What you need to do: In the entries that follow, the line with "rutile germanium oxide" opens the range and the line with "-0.17 eV \\" closes it; repeat that range exactly, both lines included.

Dataset entries:
Estimated by a model fitted to DFT

Compound & Space group & Case & Method & Result \\
\hline
wurtzite zinc(II) oxide & - & Si substitutional on O adjacent to a Ge substitutional on Zn (Si$_{\mathrm{O}}$–Ge$_{\mathrm{Zn}}$) & ML-HSE06 hybrid DFT & pairing energy for Ge$_{\mathrm{Zn}}$ (q = +2) + Si$_{\mathrm{O}}$ (q = +2) -> (Ge$_{\mathrm{Zn}}$–Si$_{\mathrm{O}}$) (q = +4) (energy released on pairing) -0.94 eV \\
rutile germanium oxide & - & Cr interstitial adjacent to a Cr interstitial (Cr$_{\mathrm{i}}$–Cr$_{\mathrm{i}}$) & ML-predicted HSE06 hybrid DFT & pairing energy for Cr$_{\mathrm{i}}$ (q = +1) + Cr$_{\mathrm{i}}$ (q = +2) -> (Cr$_{\mathrm{i}}$–Cr$_{\mathrm{i}}$) (q = +3) (energy released on pairing) 0.22 eV \\
monoclinic hafnium dioxide & - & native Hf interstitial adjacent to a Mn substitutional on Hf (Hf$_{\mathrm{i}}$–Mn$_{\mathrm{Hf}}$) & surrogate HSE06 hybrid DFT & pairing energy for Mn$_{\mathrm{Hf}}$ (q = -2) + Hf$_{\mathrm{i}}$ (q = +1) -> (Mn$_{\mathrm{Hf}}$–Hf$_{\mathrm{i}}$) (q = -1) (energy released on pairing) 2.51 eV \\
quartz (silicon dioxide) & P3$_{2}$21 & Zn substitutional on Si adjacent to a Hf substitutional on Si (Zn$_{\mathrm{Si}}$–Hf$_{\mathrm{Si}}$) & ML-predicted HSE06 hybrid DFT & pairing energy for neutral defects (energy released on pairing) 1.03 eV \\
4H-carborundum & P6$_{3}$mc & Sc substitutional on C adjacent to an As substitutional on Si (Sc$_{\mathrm{C}}$–As$_{\mathrm{Si}}$) & estimated HSE06 hybrid DFT & pairing energy for As$_{\mathrm{Si}}$ (q = +1) + Sc$_{\mathrm{C}}$ (q = +2) -> (As$_{\mathrm{Si}}$–Sc$_{\mathrm{C}}$) (q = +3) (energy released on pairing) -0.17 eV \\
tungstenite (tungsten disulphide) & P6$_{3}$/mmc & missing W atom adjacent to an Al substitutional on W (v$_{\mathrm{W}}$–Al$_{\mathrm{W}}$) & ML-predicted HSE06 hybrid DFT & pairing energy for Al$_{\mathrm{W}}$ (q = -1) + v$_{\mathrm{W}}$ (q = 0) -> (Al$_{\mathrm{W}}$–v$_{\mathrm{W}}$) (q = -1) (energy released on pairing) 1.03 eV \\
hafnium zirconate & Pc & native O interstitial adjacent to a Co interstitial (O$_{\mathrm{i}}$–Co$_{\mathrm{i}}$), ordered alloy structure & ML-predicted HSE06 hybrid DFT & pairing energy for neutral defects (energy released on pairing) 3.41 eV \\
monoclinic zirconium oxide & P2$_{1}$/c & Nb substitutional on Zr adjacent to a Be substitutional on Zr (Nb$_{\mathrm{Zr}}$–Be$_{\mathrm{Zr}}$) & ML-estimated HSE06 hybrid DFT & pairing energy for Be$_{\mathrm{Zr}}$ (q = +1) + Nb$_{\mathrm{Zr}}$ (q = +1) -> (Be$_{\mathrm{Zr}}$–Nb$_{\mathrm{Zr}}$) (q = +2) (energy released on pairing) 0.13 eV \\
α-gallium(III) nitride & - & Zn substitutional on Ga adjacent to a Ta substitutional on Ga (Zn$_{\mathrm{Ga}}$–Ta$_{\mathrm{Ga}}$) & ML-HSE06 hybrid DFT & pairing energy for Fermi energy at mid-gap (energy released on pairing) 1.08 eV \\
hafnon (hafnium orthosilicate) & - & N interstitial adjacent to a H interstitial (N$_{\mathrm{i}}$–H$_{\mathrm{i}}$) & ML-estimated HSE06 hybrid DFT & pairing energy for H$_{\mathrm{i}}$ (q = +1) + N$_{\mathrm{i}}$ (q = -1) -> (H$_{\mathrm{i}}$–N$_{\mathrm{i}}$) (q = 0) (energy released on pairing) 1.84 eV \\
w-aluminium nitride & - & Te substitutional on N adjacent to a Cl substitutional on N (Te$_{\mathrm{N}}$–Cl$_{\mathrm{N}}$) & ML-estimated HSE06 hybrid DFT & pairing energy for Cl$_{\mathrm{N}}$ (q = 0) + Te$_{\mathrm{N}}$ (q = +1) -> (Cl$_{\mathrm{N}}$–Te$_{\mathrm{N}}$) (q = +1) (energy released on pairing) 0.44 eV \\
β-Ga2O3 & C2/m & Mo on Ga's site next to a vacancy of O & ML-predicted HSE06 hybrid DFT & pairing energy for Mo$_{\mathrm{Ga}}$ (q = 0) + v$_{\mathrm{O}}$ (q = 0) -> (Mo$_{\mathrm{Ga}}$–v$_{\mathrm{O}}$) (q = 0) (energy released on pairing) 0.4 eV \\
zinc-blende GaAs & F-43m & C on As's site next to interstitial Be & ML-estimated HSE06 hybrid DFT & pairing energy for Fermi energy at the conduction band edge (energy released on pairing) 0.55 eV \\
MgO & Fm-3m & Re on Mg's site next to Zn on Mg's site & ML-estimated HSE06 hybrid DFT & pairing energy for Re$_{\mathrm{Mg}}$ (q = 0) + Zn$_{\mathrm{Mg}}$ (q = 0) -> (Re$_{\mathrm{Mg}}$–Zn$_{\mathrm{Mg}}$) (q = 0) (energy released on pairing) 0.26 eV \\
beta-trisilicon tetranitride & P6$_{3}$/m & Fe substitutional on Si adjacent to a C substitutional on Si (Fe$_{\mathrm{Si}}$–C$_{\mathrm{Si}}$) & estimated HSE06 hybrid DFT & pairing energy for C$_{\mathrm{Si}}$ (q = -2) + Fe$_{\mathrm{Si}}$ (q = -2) -> (C$_{\mathrm{Si}}$–Fe$_{\mathrm{Si}}$) (q = -4) (energy released on pairing) -0.62 eV \\
θ-aluminium oxide & C2/m & Ga substitutional on O adjacent to a Ca substitutional on Al (Ga$_{\mathrm{O}}$–Ca$_{\mathrm{Al}}$) & ML-estimated HSE06 hybrid DFT & pairing energy for Ca$_{\mathrm{Al}}$ (q = -1) + Ga$_{\mathrm{O}}$ (q = +3) -> (Ca$_{\mathrm{Al}}$–Ga$_{\mathrm{O}}$) (q = +2) (energy released on pairing) 2.53 eV \\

Estimates for ideal, clean interfaces

With ML-predicted r²SCAN+rVV10, we obtain for the Cu3Au(111)/WB2(0001) interface a separation work of 4.01 J m⁻².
Estimated by a model fitted to DFT

## BaSb2O6(10-11) [P-31m]/Sr3BiN(110) [Pm-3m]
ML-r2SCAN+rVV10 results
interfacial work of separation: 1.1 J/m2

## WTe2(001) [Pmn2_1]/NbO(110) [Pm-3m]
ML-r2SCAN+rVV10 results
interfacial work of separation: 0.71 J/m2

## Sb(0001) [R-3m]/HfB2(11-20) [P6/mmm]
ML-r2SCAN+rVV10 results
interfacial work of separation: 1.47 J/m2

## Fm-3m VN(100) on F-43m YNiSb(100)
ML-r2SCAN+rVV10 results
remark: this method failed a lab check: work of separation
interfacial work of separation: 1.82 J/m2

## Nb5Ge3(110) [I4/mcm]/Mn2Au(001) [I4/mmm]
ML-r2SCAN+rVV10 results
interfacial work of separation: 3.47 J/m2

## ZrH2(101) [I4/mmm]/SrP(10-10) [P-62m]
ML-r2SCAN+rVV10 results
remark: this method failed a lab check: work of separation
interfacial work of separation: 1.36 J/m2

## V2Se9(110) [C2/c]/PdSe2(001) [Pbca]
ML-r2SCAN+rVV10 results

Answer to this problem:
rutile germanium oxide & - & Cr interstitial adjacent to a Cr interstitial (Cr$_{\mathrm{i}}$–Cr$_{\mathrm{i}}$) & ML-predicted HSE06 hybrid DFT & pairing energy for Cr$_{\mathrm{i}}$ (q = +1) + Cr$_{\mathrm{i}}$ (q = +2) -> (Cr$_{\mathrm{i}}$–Cr$_{\mathrm{i}}$) (q = +3) (energy released on pairing) 0.22 eV \\
monoclinic hafnium dioxide & - & native Hf interstitial adjacent to a Mn substitutional on Hf (Hf$_{\mathrm{i}}$–Mn$_{\mathrm{Hf}}$) & surrogate HSE06 hybrid DFT & pairing energy for Mn$_{\mathrm{Hf}}$ (q = -2) + Hf$_{\mathrm{i}}$ (q = +1) -> (Mn$_{\mathrm{Hf}}$–Hf$_{\mathrm{i}}$) (q = -1) (energy released on pairing) 2.51 eV \\
quartz (silicon dioxide) & P3$_{2}$21 & Zn substitutional on Si adjacent to a Hf substitutional on Si (Zn$_{\mathrm{Si}}$–Hf$_{\mathrm{Si}}$) & ML-predicted HSE06 hybrid DFT & pairing energy for neutral defects (energy released on pairing) 1.03 eV \\
4H-carborundum & P6$_{3}$mc & Sc substitutional on C adjacent to an As substitutional on Si (Sc$_{\mathrm{C}}$–As$_{\mathrm{Si}}$) & estimated HSE06 hybrid DFT & pairing energy for As$_{\mathrm{Si}}$ (q = +1) + Sc$_{\mathrm{C}}$ (q = +2) -> (As$_{\mathrm{Si}}$–Sc$_{\mathrm{C}}$) (q = +3) (energy released on pairing) -0.17 eV \\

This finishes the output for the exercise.